- Directions
When the line containing "Fe4N(111) on top" appears in the entries below, begin printing there and stop after the line containing "Within ML-DFT-HSE06, the"; print each of those lines exactly and no other line.
--- Task input Enclosed Below ---
Machine-learning estimates, not calculations

Compound  Functional  Remark  Work of separation [J/m²]
Zr(0001) on V-ended V2AlC(0001) (211 MAX structure)  ML-estimated r2SCAN+rVV10  this method has passed no lab check, and failed one on pairs that react  4.36
Sr(111) on MgWO4(010) (wolframite structure)  ML-estimated r2SCAN+rVV10  this method failed a lab check: a work of adhesion's change between two substrates  1.16
Fd-3m Si(111) on R-3m TlErS2(0001)  ML-estimated r2SCAN+rVV10  -  0.67
Fe4N(111) on top of BaPd(010)  ML-estimated r2SCAN+rVV10  -  1.68
Pr(0001) on top of IrO2(101)  ML-estimated r2SCAN+rVV10  -  4.68
Pb(100) on top of Nb3Te4(10-10)  ML-estimated r2SCAN+rVV10  -  1.03
Pt5Se4(001) on top of CuInSe2(110)  ML-estimated r2SCAN+rVV10  this method failed a lab check: work of separation  0.64
PtTe(0001) on top of NdZn(111)  ML-estimated r2SCAN+rVV10  -  1.99
Ru(10-10) on top of Zr2InN(0001)  ML-estimated r2SCAN+rVV10  -  5.34
Bi(01-12) on top of YGe(111)  ML-estimated r2SCAN+rVV10  -  1.15
Os(0001)–NaF(001) (rock salt type) interface  ML-estimated r2SCAN+rVV10  this method failed a lab check: a work of adhesion's change between two substrates  0.48
RbHoSe2(11-20) on top of Ge(100)  ML-estimated r2SCAN+rVV10  -  0.91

This document contains no calculations or measurements, only machine-learned estimates of what each named method would give. Some random noise has been added.

The ML-DFT-HSE06 prediction for the complex binding energy for neutral pair from neutral constituents (positive if bound) of a pair made of vanadium in an interstitial position and Hf in an interstitial position in tetragonal O4 Si1 Zr1 (I4<sub>1</sub>/amd, No. 141) is about 0.3 eV.
Within ML-DFT-HSE06, the binding energy (positive if they attract) (between neutral defects) for the Au-Ti pair (Au(i)–Ti(i)) in cubic BAs (F-43m) comes to 1.5 eV.
As for the P<sub>Ce</sub>–Al<sub>i</sub> pair in ceria (ceric oxide) (Fm-3m), the binding energy E<sub>b</sub> (neutral defects, energy released on pairing) with ML-DFT-HSE06 comes out at 3.5 eV.
The neutral complex binding energy for Si at a site normally held by Se and an added Al atom on top of the layer in adjacent positions in the WSe$_2$ monolayer lattice, according to ML-DFT-HSE06, is about 2.12 eV.
[ML-DFT-HSE06] The binding energy for neutral defects (> 0 is attractive) for the complex formed by an interstitial S atom and a substitutional Mg dopant in cubic diamond (carbon) is 6.6 eV.
Note on the tellurium–carbon complex (TeSb–CSb) in zinc-blende GaSb: E_b for neutral defects (energy cost of separating the pair) with ML-DFT-HSE06 is 0.78 eV.
The binding energy (positive if they attract) (between neutral defects) for P$_{\mathrm{O}}$-P$_{\mathrm{O}}$ in hafnium oxide (#29), according to ML-DFT-HSE06, is about 1.25 eV.
Result for Bi on Zn's site next to interstitial Li in zinc-blende ZnS (F-43m), ML-DFT-HSE06 level, complex binding energy for neutral defects (> 0 is attractive): 0.4 eV.
[ML-DFT-HSE06] The binding energy (neutral pair from neutral constituents, positive if bound) for a vacancy of F next to interstitial B in CaF2 (Fm-3m) is 2.5 eV.
For reference, the ML-DFT-HSE06 binding energy E_b for neutral defects (positive = bound) for an yttrium–oxygen defect pair (YGa–OAs) in gallium arsenide (GaAs) is 1.7 eV.
ML-DFT-HSE06 complex binding energy (neutral defects, energy released on pairing) for As on S's site next to interstitial Co in 2H-WS2 (P63/mmc): 1.69 eV.
With the ML-DFT-HSE06 functional, the binding energy of the complex (neutral pair from neutral constituents, positive means attraction) for the (S_O + Re_Be) complex in wurtzite beryllium oxide (P63mc) works out to 0.56 eV.
The predicted pairing energy for neutral defects (isolated defects minus complex) for a Ge_Zr-V_O pair in baddeleyite (ZrO₂), using ML-DFT-HSE06, is 0.2 eV.
For F on Se's site next to Si on Se's site in zinc-blende ZnSe (F-43m), the E$_{bind}$ (isolated defects minus complex) for neutral pair from neutral constituents expected from ML-DFT-HSE06 is 1.8 eV.
ML-DFT-HSE06 puts the binding energy for neutral pair from neutral constituents (energy cost of separating the pair) for the H-Ta pair (H(i)–Ta(Ga)) in zinc blende GaSb (No. 216) at 2.0 eV.
We consider the C interstitial next to Be incorporated on the Mg sublattice (C_i–Be_Mg) in rock-salt MgO, for which the ML-DFT-HSE06 pair binding energy for neutral pair from neutral constituents (energy released on pairing) is 1.8 eV.
The pairing energy (neutral pair from neutral constituents, isolated defects minus complex) that ML-DFT-HSE06 assigns to sulfur on the oxygen site adjacent to rhenium on the titanium site (SO–ReTi) in anatase TiO₂ is 1.3 eV.

Calculated results with some random noise added

formula	space group	case	theory	remark	result
monoclinic hafnia	-	In_{Hf}–Sr_{Hf} center	approximate HSE06	the host may rearrange around In_Hf–Sr_Hf(0); the host may rearrange around In_Hf–Sr_Hf(-1)	trap level E_t − E_v (0/1-) 0.82 eV
corundum (aluminum oxide)	-	Si_{Al}–Ti_{Al} center	approximate HSE06	-	trap level E_t − E_v (3-/4-) 8.06 eV
4H-SiC	P63mc	Ga on Si's site next to S on C's site	approximate HSE06	-	trap level E_t − E_v (1+/0) 2.98 eV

Note: every value here is a machine-learned estimate of the named method's result; none was calculated or measured. Some random noise has been added.

For a system consisting of a complex of interstitial boron and a bromine-for-nitrogen substitution in c-BN, the ML-estimated HSE binding energy (positive if they attract) (between neutral defects) is about -0.30 eV.
With exchange and correlation described by ML-estimated HSE, the pairing energy for neutral pair from neutral constituents (energy released on pairing) for the complex formed by a lanthanum-on-cerium substitution and a nitrogen-on-oxygen substitution (LaCe–NO) in ceria (CeO2) is about -0.22 eV.
Note that the ML-estimated HSE association energy (energy released on pairing, with all species neutral) for the Fe_W substitutional defect directly beside one niobium atom adsorbed on the sheet in monolayer WS2 is 3.4 eV.
At the ML-estimated HSE level, the defect-pair binding energy for the hydrogen adatom and the platinum-on-Mo substitution in adjacent positions in the monolayer MoSe2 lattice (remark: all defects neutral) is about 1.79 eV.
Result for P on Be's site next to interstitial Mo in wurtzite BeO (P63mc), ML-estimated HSE level, binding energy (positive if they attract) (between neutral defects): 1.78 eV.
Our ML-estimated HSE estimate of the pair binding energy (energy of the isolated neutral defects minus that of the neutral pair) for the S_Se substitutional defect adjacent to phosphorus substituting for Se in monolayer WSe2 is 0.45 eV.
The ML-estimated HSE functional places the binding energy (positive if they attract) (between neutral defects) for C_O–Zr_i in cubic Y2O3 at 6.6 eV.
We report the ML-estimated HSE E_b for neutral pair from neutral constituents (isolated defects minus complex) for a pair made of an As monovacancy and a Nb dopant on an In site in CuAu-I ordered InGaAs₂ (atomically ordered alloy) as 0.6 eV.
For the binding energy for a single cobalt adatom in the first coordination shell of carbon on the Mo sublattice in monolayer MoS2 (remark: all defects neutral), the ML-estimated HSE value is 4.45 eV.
Estimated binding energy (positive if they attract) (between neutral defects) for a scandium–platinum defect pair (Sc_i–Pt_i) in HfSiO4 (No. 141) (ML-estimated HSE): 1.98 eV.
The ML-estimated HSE value of the pair binding energy (> 0 is attractive) for neutral pair from neutral constituents for the Ag-Cd pair (AgB–CdB) in h-BN is 1.5 eV.
Next is a N–S defect pair (N_O–S_O) in baddeleyite (zirconia), where ML-estimated HSE puts the pairing energy (neutral defects, > 0 is attractive) at 0.3 eV.
ML-estimated HSE | a H interstitial defect adjacent to substitutional N on the O site in wurtzite beryllium oxide | binding energy of the complex (energy cost of separating the pair) for neutral pair from neutral constituents | about 5.8 eV
For a system consisting of the silver-cobalt pair (Ag_Sn–Co_i) in rutile SnO2, the ML-estimated HSE complex binding energy for neutral pair from neutral constituents (positive if bound) is 3.2 eV.
Rough figures, taken from calculations and perturbed at random

| Formula | Symmetry | Case | Theory | Binding energy (positive if they attract) (between neutral defects) [eV] |
|---|---|---|---|---|
| wurtzite AlN | P63mc | Ca on Al's site next to Ge on Al's site | approximate HSE06 | 4.71 |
--- End of Enclosed Task input ---
- Reply
Fe4N(111) on top of BaPd(010)  ML-estimated r2SCAN+rVV10  -  1.68
Pr(0001) on top of IrO2(101)  ML-estimated r2SCAN+rVV10  -  4.68
Pb(100) on top of Nb3Te4(10-10)  ML-estimated r2SCAN+rVV10  -  1.03
Pt5Se4(001) on top of CuInSe2(110)  ML-estimated r2SCAN+rVV10  this method failed a lab check: work of separation  0.64
PtTe(0001) on top of NdZn(111)  ML-estimated r2SCAN+rVV10  -  1.99
Ru(10-10) on top of Zr2InN(0001)  ML-estimated r2SCAN+rVV10  -  5.34
Bi(01-12) on top of YGe(111)  ML-estimated r2SCAN+rVV10  -  1.15
Os(0001)–NaF(001) (rock salt type) interface  ML-estimated r2SCAN+rVV10  this method failed a lab check: a work of adhesion's change between two substrates  0.48
RbHoSe2(11-20) on top of Ge(100)  ML-estimated r2SCAN+rVV10  -  0.91

This document contains no calculations or measurements, only machine-learned estimates of what each named method would give. Some random noise has been added.

The ML-DFT-HSE06 prediction for the complex binding energy for neutral pair from neutral constituents (positive if bound) of a pair made of vanadium in an interstitial position and Hf in an interstitial position in tetragonal O4 Si1 Zr1 (I4<sub>1</sub>/amd, No. 141) is about 0.3 eV.
Within ML-DFT-HSE06, the binding energy (positive if they attract) (between neutral defects) for the Au-Ti pair (Au(i)–Ti(i)) in cubic BAs (F-43m) comes to 1.5 eV.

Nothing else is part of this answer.